• Instructions for the task
From the first line through the line containing "energy 1.4 eV | - |", transcribe the records exactly and include no other lines.
** Opening Task input block **
| Crystal | Symmetry | Case | Functional | Result | observed |
|---|---|---|---|---|---|
| BaNi2P4 | P6222 | (10-14) surface, no spin | r2SCAN | γ_surf 0.6 J m-2 | - |
| RuSi14H12 | P3 | no spin | r2SCAN | calculated band-gap energy 1.4 eV | - |
| BaSr(O2)2 | C2/m | (100) surface | r2SCAN | valence band maximum below the vacuum level 4.8 eV | - |
| Ba4Ir6O19 | I23 | - | r2SCAN+rVV10 | net magnetization 0.0 μB/atom | - |
| CuScTiSe2S2 | P4122 | - | r2SCAN | modulus of elasticity in shear 35 GPa; Young's modulus E 91 GPa | - |
| PdSiSe | P213 | - | r2SCAN+rVV10 | average volume per atom 18 Å3/atom | - |
| ZnAl2GeP4 | I-42m | - | HSE06 | net magnetization 0.0 μB/atom | - |
| γ-indium(III) selenide | - | - | r2SCAN+rVV10 | heat of formation -0.7 eV/atom | In2Se3 (hexagonal): formation enthalpy = -343 kJ/mol |
| Y6Pt7Cu | R-3 | (14-50) surface | r2SCAN | γ_surf 1.2 J m-2 | - |
| Ni2CuZn | Pmma | - | r2SCAN | calculated band-gap energy 0.0 eV | - |
| NdRhO3 | Pnma | - | r2SCAN+rVV10 | average volume per atom 12 Å3/atom | - |
| Co3AlSi5 | C2/c | - | r2SCAN | average volume per atom 13 Å3/atom | - |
** Closing Task input block **
• Finished exercise
| Crystal | Symmetry | Case | Functional | Result | observed |
|---|---|---|---|---|---|
| BaNi2P4 | P6222 | (10-14) surface, no spin | r2SCAN | γ_surf 0.6 J m-2 | - |
| RuSi14H12 | P3 | no spin | r2SCAN | calculated band-gap energy 1.4 eV | - |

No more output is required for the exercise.